* _Aim of the task_: Restate the full set of records exactly, word for word.

* _Entries supplied_:
Relaxed structures: Sb2Se

One point defect at a time was put into Sb2Se: Se vacancy (6-fold site); Se interstitial. The perfect cell has 36 atoms. Its lattice was held, and the atoms relaxed.

Sb2Se (P-3m1), relaxed in r2SCAN+D3(BJ):
{"group": "P-3m1", "cell": {"a": 4.173, "c": 17.21}, "sites": [["Sb", "2c", 0, 0, 0.3353], ["Sb", "2d", "1/3", "2/3", 0.104], ["Sb", "2d", "1/3", "2/3", 0.4262], ["Se", "1a", 0, 0, 0], ["Se", "2d", "1/3", "2/3", 0.8105]]}

Sb2Se (P-3m1), relaxed in rVV10:
{"group": "P-3m1", "cell": {"a": 4.275, "c": 17.297}, "sites": [["Sb", "2c", 0, 0, 0.3324], ["Sb", "2d", "1/3", "2/3", 0.5759], ["Sb", "2d", "1/3", "2/3", 0.8943], ["Se", "1a", 0, 0, 0], ["Se", "2d", "1/3", "2/3", 0.1922]]}

A neutral Se vacancy (6-fold site) in Sb2Se (P-3m1), 36-atom cell, relaxed in r2SCAN+D3(BJ):
35
Lattice="8.3462 0 0 -4.1731 7.228 0 0 0 17.2101" pbc="T T T"
Se 6.172 3.664 0.026
Sb 2.412 6.056 1.433
Sb 4.178 2.341 1.817
Sb -2.139 5.868 1.787
Sb -0.056 2.361 1.932
Se -0.074 4.744 3.155
Se 4.193 4.778 3.232
Se 2.063 1.239 3.325
Se 6.274 1.211 3.283
Sb 0.004 0.024 5.778
Sb 4.172 0.016 5.77
Sb -2.088 3.627 5.77
Sb 2.079 3.642 5.778
Sb -0.004 2.429 7.344
Sb 4.17 2.429 7.335
Sb -2.087 6.032 7.334
Sb 2.087 6.049 7.338
Sb 2.105 1.213 9.854
Sb 6.266 1.211 9.865
Sb 0.017 4.828 9.864
Sb 4.194 4.834 9.86
Sb 0.018 0.017 11.42
Sb 4.184 0.007 11.429
Sb -2.073 3.623 11.429
Sb 2.114 3.623 11.419
Se 0.043 2.407 13.871
Se -2.085 6.038 13.915
Se 4.146 2.308 14.041
Se 2.042 6.02 13.965
Sb 2.076 1.132 15.268
Sb 6.151 1.082 15.411
Sb -0.057 4.789 15.375
Sb 4.044 5.111 15.769
Se 2.144 3.709 17.204
Se 0.088 7.181 17.17

A neutral Se vacancy (6-fold site) in Sb2Se (P-3m1), 36-atom cell, relaxed in rVV10:
35
Lattice="8.5496 0 0 -4.2748 7.4041 0 0 0 17.2971" pbc="T T T"
Se 6.365 3.731 0.004
Sb 2.438 6.25 1.545
Sb 4.265 2.424 1.81
Sb -2.187 6.097 1.826
Sb -0.055 2.461 1.898
Se -0.05 4.9 3.224
Se 2.118 1.24 3.335
Se 6.433 1.23 3.303
Se 4.281 4.92 3.299
Sb 8.542 0.003 5.748
Sb 2.121 3.706 5.739
Sb 6.412 3.702 5.729
Sb -0.008 7.396 5.735
Sb -0.013 2.469 7.335
Sb 4.269 2.468 7.317
Sb -2.146 6.16 7.326
Sb 2.128 6.168 7.328
Sb 2.145 1.224 9.949
Sb 6.408 1.223 9.959
Sb 0.002 4.932 9.968
Sb 4.278 4.929 9.958
Sb 2.148 3.691 11.546
Sb -4.268 7.4 11.538
Sb 4.275 0 11.556
Sb 6.409 3.692 11.55
Se 0.015 2.455 13.949
Se -2.15 6.187 13.982
Se 2.12 6.168 13.986
Se 4.27 2.408 14.06
Sb 2.161 1.183 15.388
Sb 6.375 1.156 15.459
Sb -0.032 4.907 15.472
Sb 4.195 5.229 15.741
Se 2.186 3.783 17.291
Se 0.048 7.379 17.28

A neutral Se interstitial in Sb2Se (P-3m1), 36-atom cell, relaxed in r2SCAN+D3(BJ):
37
Lattice="8.3462 0 0 -4.1731 7.228 0 0 0 17.2101" pbc="T T T"
Sb 3.955 2.393 1.542
Sb 1.888 5.791 1.558
Sb -2.092 5.863 1.552
Sb 0.007 2.151 1.677
Se 3.995 4.747 2.977
Se 2.096 1.208 3.053
Se -0.003 4.807 3.104
Se 6.963 0.376 3.397
Se 5.602 2.313 3.591
Sb 4.252 0.082 6.03
Sb 2.196 3.695 5.962
Sb 0.23 0.055 6.14
Sb -1.946 3.816 6.175
Sb 2.205 6.1 7.542
Sb 0.158 2.514 7.614
Sb 4.27 2.507 7.572
Sb -1.896 6.168 7.791
Sb 6.303 1.249 9.913
Sb 4.226 4.871 9.937
Sb 2.14 1.274 9.989
Sb 0.082 4.864 9.977
Sb 0.029 0.05 11.486
Sb 4.235 0.056 11.512
Sb -2.034 3.653 11.473
Sb 2.164 3.683 11.547
Se -0.1 2.339 13.807
Se 4.17 2.383 13.809
Se -2.223 5.946 13.796
Se 2.062 6.005 13.819
Sb 6.188 1.125 15.248
Sb 4.137 4.732 15.238
Sb 1.948 1.091 15.307
Sb -0.134 4.728 15.3
Se 1.825 3.47 17.014
Se 6.241 3.625 17.016
Se -0.134 7.141 17.015
Se -4.151 7.208 17.033

A neutral Se interstitial in Sb2Se (P-3m1), 36-atom cell, relaxed in rVV10:
37
Lattice="8.5496 0 0 -4.2748 7.4041 0 0 0 17.2971" pbc="T T T"
Sb 3.994 2.429 1.531
Sb 1.935 5.919 1.561
Sb -2.218 6.053 1.721
Sb -0.085 2.286 1.786
Se 2.134 1.222 3.173
Se -0.005 4.919 3.21
Se 4.191 4.901 3.151
Se 7.112 0.283 3.458
Se 5.814 2.38 3.516
Sb 4.408 0.098 5.915
Sb 2.273 3.792 5.854
Sb 0.259 0.063 6.083
Sb -1.966 3.908 6.104
Sb 4.391 2.572 7.5
Sb 2.278 6.244 7.483
Sb 0.2 2.59 7.557
Sb -1.88 6.336 7.713
Sb 2.183 1.292 10.045
Sb 6.432 1.255 9.983
Sb 0.071 4.963 10.04
Sb 4.316 4.97 9.987
Sb 0.02 0.034 11.561
Sb 4.319 0.035 11.606
Sb -2.1 3.722 11.557
Sb 2.215 3.758 11.629
Se -0.071 2.419 13.854
Se 4.243 2.431 13.892
Se -2.278 6.092 13.855
Se 2.089 6.146 13.899
Sb 4.227 4.87 15.345
Sb 1.983 1.14 15.359
Sb 6.325 1.164 15.389
Sb -0.141 4.837 15.356
Se 1.819 3.531 17.099
Se 6.369 3.696 17.147
Se -0.041 7.373 17.194
Se 4.266 7.378 17.158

* _Exercise solution_:
Relaxed structures: Sb2Se

One point defect at a time was put into Sb2Se: Se vacancy (6-fold site); Se interstitial. The perfect cell has 36 atoms. Its lattice was held, and the atoms relaxed.

Sb2Se (P-3m1), relaxed in r2SCAN+D3(BJ):
{"group": "P-3m1", "cell": {"a": 4.173, "c": 17.21}, "sites": [["Sb", "2c", 0, 0, 0.3353], ["Sb", "2d", "1/3", "2/3", 0.104], ["Sb", "2d", "1/3", "2/3", 0.4262], ["Se", "1a", 0, 0, 0], ["Se", "2d", "1/3", "2/3", 0.8105]]}

Sb2Se (P-3m1), relaxed in rVV10:
{"group": "P-3m1", "cell": {"a": 4.275, "c": 17.297}, "sites": [["Sb", "2c", 0, 0, 0.3324], ["Sb", "2d", "1/3", "2/3", 0.5759], ["Sb", "2d", "1/3", "2/3", 0.8943], ["Se", "1a", 0, 0, 0], ["Se", "2d", "1/3", "2/3", 0.1922]]}

A neutral Se vacancy (6-fold site) in Sb2Se (P-3m1), 36-atom cell, relaxed in r2SCAN+D3(BJ):
35
Lattice="8.3462 0 0 -4.1731 7.228 0 0 0 17.2101" pbc="T T T"
Se 6.172 3.664 0.026
Sb 2.412 6.056 1.433
Sb 4.178 2.341 1.817
Sb -2.139 5.868 1.787
Sb -0.056 2.361 1.932
Se -0.074 4.744 3.155
Se 4.193 4.778 3.232
Se 2.063 1.239 3.325
Se 6.274 1.211 3.283
Sb 0.004 0.024 5.778
Sb 4.172 0.016 5.77
Sb -2.088 3.627 5.77
Sb 2.079 3.642 5.778
Sb -0.004 2.429 7.344
Sb 4.17 2.429 7.335
Sb -2.087 6.032 7.334
Sb 2.087 6.049 7.338
Sb 2.105 1.213 9.854
Sb 6.266 1.211 9.865
Sb 0.017 4.828 9.864
Sb 4.194 4.834 9.86
Sb 0.018 0.017 11.42
Sb 4.184 0.007 11.429
Sb -2.073 3.623 11.429
Sb 2.114 3.623 11.419
Se 0.043 2.407 13.871
Se -2.085 6.038 13.915
Se 4.146 2.308 14.041
Se 2.042 6.02 13.965
Sb 2.076 1.132 15.268
Sb 6.151 1.082 15.411
Sb -0.057 4.789 15.375
Sb 4.044 5.111 15.769
Se 2.144 3.709 17.204
Se 0.088 7.181 17.17

A neutral Se vacancy (6-fold site) in Sb2Se (P-3m1), 36-atom cell, relaxed in rVV10:
35
Lattice="8.5496 0 0 -4.2748 7.4041 0 0 0 17.2971" pbc="T T T"
Se 6.365 3.731 0.004
Sb 2.438 6.25 1.545
Sb 4.265 2.424 1.81
Sb -2.187 6.097 1.826
Sb -0.055 2.461 1.898
Se -0.05 4.9 3.224
Se 2.118 1.24 3.335
Se 6.433 1.23 3.303
Se 4.281 4.92 3.299
Sb 8.542 0.003 5.748
Sb 2.121 3.706 5.739
Sb 6.412 3.702 5.729
Sb -0.008 7.396 5.735
Sb -0.013 2.469 7.335
Sb 4.269 2.468 7.317
Sb -2.146 6.16 7.326
Sb 2.128 6.168 7.328
Sb 2.145 1.224 9.949
Sb 6.408 1.223 9.959
Sb 0.002 4.932 9.968
Sb 4.278 4.929 9.958
Sb 2.148 3.691 11.546
Sb -4.268 7.4 11.538
Sb 4.275 0 11.556
Sb 6.409 3.692 11.55
Se 0.015 2.455 13.949
Se -2.15 6.187 13.982
Se 2.12 6.168 13.986
Se 4.27 2.408 14.06
Sb 2.161 1.183 15.388
Sb 6.375 1.156 15.459
Sb -0.032 4.907 15.472
Sb 4.195 5.229 15.741
Se 2.186 3.783 17.291
Se 0.048 7.379 17.28

A neutral Se interstitial in Sb2Se (P-3m1), 36-atom cell, relaxed in r2SCAN+D3(BJ):
37
Lattice="8.3462 0 0 -4.1731 7.228 0 0 0 17.2101" pbc="T T T"
Sb 3.955 2.393 1.542
Sb 1.888 5.791 1.558
Sb -2.092 5.863 1.552
Sb 0.007 2.151 1.677
Se 3.995 4.747 2.977
Se 2.096 1.208 3.053
Se -0.003 4.807 3.104
Se 6.963 0.376 3.397
Se 5.602 2.313 3.591
Sb 4.252 0.082 6.03
Sb 2.196 3.695 5.962
Sb 0.23 0.055 6.14
Sb -1.946 3.816 6.175
Sb 2.205 6.1 7.542
Sb 0.158 2.514 7.614
Sb 4.27 2.507 7.572
Sb -1.896 6.168 7.791
Sb 6.303 1.249 9.913
Sb 4.226 4.871 9.937
Sb 2.14 1.274 9.989
Sb 0.082 4.864 9.977
Sb 0.029 0.05 11.486
Sb 4.235 0.056 11.512
Sb -2.034 3.653 11.473
Sb 2.164 3.683 11.547
Se -0.1 2.339 13.807
Se 4.17 2.383 13.809
Se -2.223 5.946 13.796
Se 2.062 6.005 13.819
Sb 6.188 1.125 15.248
Sb 4.137 4.732 15.238
Sb 1.948 1.091 15.307
Sb -0.134 4.728 15.3
Se 1.825 3.47 17.014
Se 6.241 3.625 17.016
Se -0.134 7.141 17.015
Se -4.151 7.208 17.033

A neutral Se interstitial in Sb2Se (P-3m1), 36-atom cell, relaxed in rVV10:
37
Lattice="8.5496 0 0 -4.2748 7.4041 0 0 0 17.2971" pbc="T T T"
Sb 3.994 2.429 1.531
Sb 1.935 5.919 1.561
Sb -2.218 6.053 1.721
Sb -0.085 2.286 1.786
Se 2.134 1.222 3.173
Se -0.005 4.919 3.21
Se 4.191 4.901 3.151
Se 7.112 0.283 3.458
Se 5.814 2.38 3.516
Sb 4.408 0.098 5.915
Sb 2.273 3.792 5.854
Sb 0.259 0.063 6.083
Sb -1.966 3.908 6.104
Sb 4.391 2.572 7.5
Sb 2.278 6.244 7.483
Sb 0.2 2.59 7.557
Sb -1.88 6.336 7.713
Sb 2.183 1.292 10.045
Sb 6.432 1.255 9.983
Sb 0.071 4.963 10.04
Sb 4.316 4.97 9.987
Sb 0.02 0.034 11.561
Sb 4.319 0.035 11.606
Sb -2.1 3.722 11.557
Sb 2.215 3.758 11.629
Se -0.071 2.419 13.854
Se 4.243 2.431 13.892
Se -2.278 6.092 13.855
Se 2.089 6.146 13.899
Sb 4.227 4.87 15.345
Sb 1.983 1.14 15.359
Sb 6.325 1.164 15.389
Sb -0.141 4.837 15.356
Se 1.819 3.531 17.099
Se 6.369 3.696 17.147
Se -0.041 7.373 17.194
Se 4.266 7.378 17.158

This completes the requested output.